• Activity: When the line containing "crystal; symmetry; case;" appears in the entries below, begin printing there and stop after the line containing "SrCaNCl; R3m; (11-20)"; print each of those lines exactly and no other line.

Dataset records:
* * * * * * *

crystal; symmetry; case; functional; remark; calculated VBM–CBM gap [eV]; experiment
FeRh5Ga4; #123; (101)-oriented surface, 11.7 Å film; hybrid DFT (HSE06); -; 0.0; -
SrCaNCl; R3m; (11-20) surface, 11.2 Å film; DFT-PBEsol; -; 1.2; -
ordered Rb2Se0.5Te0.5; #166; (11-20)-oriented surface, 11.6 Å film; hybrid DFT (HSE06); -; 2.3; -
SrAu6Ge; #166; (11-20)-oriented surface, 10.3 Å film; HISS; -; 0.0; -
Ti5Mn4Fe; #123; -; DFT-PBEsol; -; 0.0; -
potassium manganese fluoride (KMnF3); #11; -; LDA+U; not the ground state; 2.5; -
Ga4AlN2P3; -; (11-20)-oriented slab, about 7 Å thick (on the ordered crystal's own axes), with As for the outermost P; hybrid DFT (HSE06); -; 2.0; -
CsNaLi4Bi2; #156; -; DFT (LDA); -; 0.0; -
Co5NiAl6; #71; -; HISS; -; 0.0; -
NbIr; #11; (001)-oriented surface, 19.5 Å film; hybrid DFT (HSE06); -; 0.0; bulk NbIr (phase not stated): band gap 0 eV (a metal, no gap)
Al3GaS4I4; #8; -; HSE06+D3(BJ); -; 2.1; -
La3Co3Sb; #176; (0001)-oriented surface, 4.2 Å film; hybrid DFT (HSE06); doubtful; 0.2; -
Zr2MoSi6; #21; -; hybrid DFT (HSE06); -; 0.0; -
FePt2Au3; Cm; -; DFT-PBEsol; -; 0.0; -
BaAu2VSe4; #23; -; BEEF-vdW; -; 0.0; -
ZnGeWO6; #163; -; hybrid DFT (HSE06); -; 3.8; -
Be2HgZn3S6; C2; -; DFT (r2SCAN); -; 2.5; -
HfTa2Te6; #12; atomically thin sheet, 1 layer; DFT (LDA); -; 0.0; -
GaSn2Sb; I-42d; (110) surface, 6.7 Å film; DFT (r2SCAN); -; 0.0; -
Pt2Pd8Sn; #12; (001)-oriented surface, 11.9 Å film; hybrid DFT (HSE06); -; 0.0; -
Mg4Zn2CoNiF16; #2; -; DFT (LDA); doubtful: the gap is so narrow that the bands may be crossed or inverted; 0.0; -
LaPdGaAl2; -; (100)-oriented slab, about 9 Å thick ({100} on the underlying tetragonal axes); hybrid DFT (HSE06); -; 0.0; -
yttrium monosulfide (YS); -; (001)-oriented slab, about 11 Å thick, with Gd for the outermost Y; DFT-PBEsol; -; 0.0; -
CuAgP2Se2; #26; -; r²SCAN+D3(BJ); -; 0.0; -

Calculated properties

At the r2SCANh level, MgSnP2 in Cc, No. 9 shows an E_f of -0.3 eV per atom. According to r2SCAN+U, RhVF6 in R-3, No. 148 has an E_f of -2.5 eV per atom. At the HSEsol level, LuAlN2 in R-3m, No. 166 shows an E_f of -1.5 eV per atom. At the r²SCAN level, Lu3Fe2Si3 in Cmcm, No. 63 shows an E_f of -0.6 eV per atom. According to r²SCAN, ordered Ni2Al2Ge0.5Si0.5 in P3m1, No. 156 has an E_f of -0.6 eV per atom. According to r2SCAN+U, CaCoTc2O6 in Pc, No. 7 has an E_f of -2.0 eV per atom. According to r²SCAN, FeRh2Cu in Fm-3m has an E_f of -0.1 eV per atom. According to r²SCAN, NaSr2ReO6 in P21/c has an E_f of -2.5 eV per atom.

* * * * * * *

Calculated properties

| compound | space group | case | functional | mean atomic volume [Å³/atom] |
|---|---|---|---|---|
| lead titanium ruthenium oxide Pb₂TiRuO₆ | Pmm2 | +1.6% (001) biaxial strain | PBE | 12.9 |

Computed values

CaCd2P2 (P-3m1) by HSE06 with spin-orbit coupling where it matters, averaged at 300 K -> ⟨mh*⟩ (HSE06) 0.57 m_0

* * * * * * *

• Exercise result:
crystal; symmetry; case; functional; remark; calculated VBM–CBM gap [eV]; experiment
FeRh5Ga4; #123; (101)-oriented surface, 11.7 Å film; hybrid DFT (HSE06); -; 0.0; -
SrCaNCl; R3m; (11-20) surface, 11.2 Å film; DFT-PBEsol; -; 1.2; -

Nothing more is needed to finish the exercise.